AIM OF THE TASK.
Every entry is to be returned verbatim.

** TASK INPUTS follows **

Machine-learning estimates, not calculations

ML-predicted r²SCAN+rVV10 predicts that NbB (001) (Cmcm) deposited on TiSi2 (010) (Fddd) has an ideal work of separation of 3.99 J/m².

ML-predicted r²SCAN+rVV10 gives ThGe (100) (Fm-3m) deposited on Pt (100) (Fm-3m) an ideal work of separation of 4.33 J/m².

ML-predicted r²SCAN+rVV10 gives Cmcm CrB(010) on P-421m BaS3(100) (remark: this method failed a lab check: work of separation) an ideal work of separation of 2.76 J/m².

ML-predicted r²SCAN+rVV10 gives Pm-3m LuPd(111) on Pm-3m NbO(100) an ideal work of separation of 3 J/m².

ML-predicted r²SCAN+rVV10 predicts that Fm-3m Yb(100) on Cmcm HfGe2(021) has an ideal work of separation of 2.27 J/m².

ML-predicted r²SCAN+rVV10 predicts that NbIr3 (110) (Pm-3m) deposited on ThNi2 (10-11) (P6/mmm) has an ideal work of separation of 4.86 J/m².

ML-predicted r²SCAN+rVV10 gives Cmcm HfGe2(010) on Pm-3n W(110) an ideal work of separation of 4.29 J/m².

ML-predicted r²SCAN+rVV10 gives V8N (110) (P4_2/mnm) deposited on CuBr (110) (F-43m) (remark: this method failed a lab check: work of separation) an ideal work of separation of 2.24 J/m².

ML-predicted r²SCAN+rVV10 predicts that R-3m NaInSe2(10-14) on P4/nmm SrHCl(001) has an ideal work of separation of 0.6 J/m².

** End of TASK INPUTS **

EXPECTED ANSWER.
Machine-learning estimates, not calculations

ML-predicted r²SCAN+rVV10 predicts that NbB (001) (Cmcm) deposited on TiSi2 (010) (Fddd) has an ideal work of separation of 3.99 J/m².

ML-predicted r²SCAN+rVV10 gives ThGe (100) (Fm-3m) deposited on Pt (100) (Fm-3m) an ideal work of separation of 4.33 J/m².

ML-predicted r²SCAN+rVV10 gives Cmcm CrB(010) on P-421m BaS3(100) (remark: this method failed a lab check: work of separation) an ideal work of separation of 2.76 J/m².

ML-predicted r²SCAN+rVV10 gives Pm-3m LuPd(111) on Pm-3m NbO(100) an ideal work of separation of 3 J/m².

ML-predicted r²SCAN+rVV10 predicts that Fm-3m Yb(100) on Cmcm HfGe2(021) has an ideal work of separation of 2.27 J/m².

ML-predicted r²SCAN+rVV10 predicts that NbIr3 (110) (Pm-3m) deposited on ThNi2 (10-11) (P6/mmm) has an ideal work of separation of 4.86 J/m².

ML-predicted r²SCAN+rVV10 gives Cmcm HfGe2(010) on Pm-3n W(110) an ideal work of separation of 4.29 J/m².

ML-predicted r²SCAN+rVV10 gives V8N (110) (P4_2/mnm) deposited on CuBr (110) (F-43m) (remark: this method failed a lab check: work of separation) an ideal work of separation of 2.24 J/m².

ML-predicted r²SCAN+rVV10 predicts that R-3m NaInSe2(10-14) on P4/nmm SrHCl(001) has an ideal work of separation of 0.6 J/m².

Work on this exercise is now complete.